__Task objective__. The expected answer is the data below, retyped exactly.

__Collected data__.
Estimates, from a fitted model

Columns: ML-estimated band gap [eV]; ML-estimated bulk modulus K [GPa]; ML-estimated Debye temperature Θ_D [kelvin]
Ba2As0.71Sb1.29S5: 1.83 31.2 212
Pb0.8Hg0.2Se: 0.41 51 157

__Answer to the exercise__.
Estimates, from a fitted model

Columns: ML-estimated band gap [eV]; ML-estimated bulk modulus K [GPa]; ML-estimated Debye temperature Θ_D [kelvin]
Ba2As0.71Sb1.29S5: 1.83 31.2 212
Pb0.8Hg0.2Se: 0.41 51 157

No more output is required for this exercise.